What to do | Retype the data that follows with no alterations, please.

[Excerpts from a dataset]
============
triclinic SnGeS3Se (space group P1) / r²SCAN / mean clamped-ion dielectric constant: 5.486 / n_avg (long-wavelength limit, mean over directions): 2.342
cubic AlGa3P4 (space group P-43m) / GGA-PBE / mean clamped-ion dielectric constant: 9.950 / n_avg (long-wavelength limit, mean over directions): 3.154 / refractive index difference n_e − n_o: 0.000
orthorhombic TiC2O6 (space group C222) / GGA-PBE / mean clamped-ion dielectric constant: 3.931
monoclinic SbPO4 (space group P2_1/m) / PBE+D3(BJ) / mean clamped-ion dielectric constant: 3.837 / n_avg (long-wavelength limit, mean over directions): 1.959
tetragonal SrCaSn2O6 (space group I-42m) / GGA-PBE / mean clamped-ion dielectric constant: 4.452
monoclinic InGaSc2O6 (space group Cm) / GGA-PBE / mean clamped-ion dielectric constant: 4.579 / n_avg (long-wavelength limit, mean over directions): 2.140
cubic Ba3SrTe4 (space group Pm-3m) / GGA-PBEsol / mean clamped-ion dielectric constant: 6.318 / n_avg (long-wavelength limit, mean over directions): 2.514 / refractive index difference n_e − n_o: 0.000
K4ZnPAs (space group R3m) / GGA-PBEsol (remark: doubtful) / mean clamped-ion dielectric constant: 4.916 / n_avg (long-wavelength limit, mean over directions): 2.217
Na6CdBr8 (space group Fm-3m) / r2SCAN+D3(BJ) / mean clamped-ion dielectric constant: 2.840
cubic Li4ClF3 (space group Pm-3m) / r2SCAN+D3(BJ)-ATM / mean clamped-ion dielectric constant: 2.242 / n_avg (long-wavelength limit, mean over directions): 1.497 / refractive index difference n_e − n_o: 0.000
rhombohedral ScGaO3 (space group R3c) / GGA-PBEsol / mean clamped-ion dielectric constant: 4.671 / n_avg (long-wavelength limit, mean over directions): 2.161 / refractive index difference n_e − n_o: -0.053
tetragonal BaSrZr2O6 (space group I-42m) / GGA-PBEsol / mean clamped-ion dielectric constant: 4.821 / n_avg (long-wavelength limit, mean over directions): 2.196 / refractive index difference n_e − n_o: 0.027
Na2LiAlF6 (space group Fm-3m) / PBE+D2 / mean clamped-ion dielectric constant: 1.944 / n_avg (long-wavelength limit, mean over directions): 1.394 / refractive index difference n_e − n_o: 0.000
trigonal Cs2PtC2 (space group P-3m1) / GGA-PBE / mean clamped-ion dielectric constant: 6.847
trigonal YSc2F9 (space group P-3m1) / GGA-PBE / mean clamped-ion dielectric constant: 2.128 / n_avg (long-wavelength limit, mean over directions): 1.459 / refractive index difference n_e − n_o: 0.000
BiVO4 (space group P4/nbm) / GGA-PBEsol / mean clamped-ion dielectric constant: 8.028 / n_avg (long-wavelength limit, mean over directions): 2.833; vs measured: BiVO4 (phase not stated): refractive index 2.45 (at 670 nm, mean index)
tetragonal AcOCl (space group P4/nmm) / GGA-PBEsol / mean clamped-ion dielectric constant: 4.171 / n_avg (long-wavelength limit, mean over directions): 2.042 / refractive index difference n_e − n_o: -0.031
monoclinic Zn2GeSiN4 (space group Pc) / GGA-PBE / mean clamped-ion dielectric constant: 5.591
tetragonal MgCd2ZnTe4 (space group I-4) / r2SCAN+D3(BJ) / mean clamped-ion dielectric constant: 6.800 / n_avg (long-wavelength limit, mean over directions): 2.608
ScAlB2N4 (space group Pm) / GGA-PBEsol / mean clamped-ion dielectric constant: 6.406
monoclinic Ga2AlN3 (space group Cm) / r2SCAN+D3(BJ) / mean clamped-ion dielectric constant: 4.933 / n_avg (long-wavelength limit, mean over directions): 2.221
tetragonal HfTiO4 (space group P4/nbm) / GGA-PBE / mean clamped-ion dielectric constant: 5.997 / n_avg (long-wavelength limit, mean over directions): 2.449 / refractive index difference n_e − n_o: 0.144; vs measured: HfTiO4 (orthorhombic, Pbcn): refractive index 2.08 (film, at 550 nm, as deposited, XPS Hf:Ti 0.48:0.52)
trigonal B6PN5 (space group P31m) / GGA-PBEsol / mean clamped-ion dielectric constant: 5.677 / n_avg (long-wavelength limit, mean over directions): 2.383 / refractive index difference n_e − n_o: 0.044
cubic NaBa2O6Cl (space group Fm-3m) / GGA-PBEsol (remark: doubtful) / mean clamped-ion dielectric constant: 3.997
============
Written solution |
triclinic SnGeS3Se (space group P1) / r²SCAN / mean clamped-ion dielectric constant: 5.486 / n_avg (long-wavelength limit, mean over directions): 2.342
cubic AlGa3P4 (space group P-43m) / GGA-PBE / mean clamped-ion dielectric constant: 9.950 / n_avg (long-wavelength limit, mean over directions): 3.154 / refractive index difference n_e − n_o: 0.000
orthorhombic TiC2O6 (space group C222) / GGA-PBE / mean clamped-ion dielectric constant: 3.931
monoclinic SbPO4 (space group P2_1/m) / PBE+D3(BJ) / mean clamped-ion dielectric constant: 3.837 / n_avg (long-wavelength limit, mean over directions): 1.959
tetragonal SrCaSn2O6 (space group I-42m) / GGA-PBE / mean clamped-ion dielectric constant: 4.452
monoclinic InGaSc2O6 (space group Cm) / GGA-PBE / mean clamped-ion dielectric constant: 4.579 / n_avg (long-wavelength limit, mean over directions): 2.140
cubic Ba3SrTe4 (space group Pm-3m) / GGA-PBEsol / mean clamped-ion dielectric constant: 6.318 / n_avg (long-wavelength limit, mean over directions): 2.514 / refractive index difference n_e − n_o: 0.000
K4ZnPAs (space group R3m) / GGA-PBEsol (remark: doubtful) / mean clamped-ion dielectric constant: 4.916 / n_avg (long-wavelength limit, mean over directions): 2.217
Na6CdBr8 (space group Fm-3m) / r2SCAN+D3(BJ) / mean clamped-ion dielectric constant: 2.840
cubic Li4ClF3 (space group Pm-3m) / r2SCAN+D3(BJ)-ATM / mean clamped-ion dielectric constant: 2.242 / n_avg (long-wavelength limit, mean over directions): 1.497 / refractive index difference n_e − n_o: 0.000
rhombohedral ScGaO3 (space group R3c) / GGA-PBEsol / mean clamped-ion dielectric constant: 4.671 / n_avg (long-wavelength limit, mean over directions): 2.161 / refractive index difference n_e − n_o: -0.053
tetragonal BaSrZr2O6 (space group I-42m) / GGA-PBEsol / mean clamped-ion dielectric constant: 4.821 / n_avg (long-wavelength limit, mean over directions): 2.196 / refractive index difference n_e − n_o: 0.027
Na2LiAlF6 (space group Fm-3m) / PBE+D2 / mean clamped-ion dielectric constant: 1.944 / n_avg (long-wavelength limit, mean over directions): 1.394 / refractive index difference n_e − n_o: 0.000
trigonal Cs2PtC2 (space group P-3m1) / GGA-PBE / mean clamped-ion dielectric constant: 6.847
trigonal YSc2F9 (space group P-3m1) / GGA-PBE / mean clamped-ion dielectric constant: 2.128 / n_avg (long-wavelength limit, mean over directions): 1.459 / refractive index difference n_e − n_o: 0.000
BiVO4 (space group P4/nbm) / GGA-PBEsol / mean clamped-ion dielectric constant: 8.028 / n_avg (long-wavelength limit, mean over directions): 2.833; vs measured: BiVO4 (phase not stated): refractive index 2.45 (at 670 nm, mean index)
tetragonal AcOCl (space group P4/nmm) / GGA-PBEsol / mean clamped-ion dielectric constant: 4.171 / n_avg (long-wavelength limit, mean over directions): 2.042 / refractive index difference n_e − n_o: -0.031
monoclinic Zn2GeSiN4 (space group Pc) / GGA-PBE / mean clamped-ion dielectric constant: 5.591
tetragonal MgCd2ZnTe4 (space group I-4) / r2SCAN+D3(BJ) / mean clamped-ion dielectric constant: 6.800 / n_avg (long-wavelength limit, mean over directions): 2.608
ScAlB2N4 (space group Pm) / GGA-PBEsol / mean clamped-ion dielectric constant: 6.406
monoclinic Ga2AlN3 (space group Cm) / r2SCAN+D3(BJ) / mean clamped-ion dielectric constant: 4.933 / n_avg (long-wavelength limit, mean over directions): 2.221
tetragonal HfTiO4 (space group P4/nbm) / GGA-PBE / mean clamped-ion dielectric constant: 5.997 / n_avg (long-wavelength limit, mean over directions): 2.449 / refractive index difference n_e − n_o: 0.144; vs measured: HfTiO4 (orthorhombic, Pbcn): refractive index 2.08 (film, at 550 nm, as deposited, XPS Hf:Ti 0.48:0.52)
trigonal B6PN5 (space group P31m) / GGA-PBEsol / mean clamped-ion dielectric constant: 5.677 / n_avg (long-wavelength limit, mean over directions): 2.383 / refractive index difference n_e − n_o: 0.044
cubic NaBa2O6Cl (space group Fm-3m) / GGA-PBEsol (remark: doubtful) / mean clamped-ion dielectric constant: 3.997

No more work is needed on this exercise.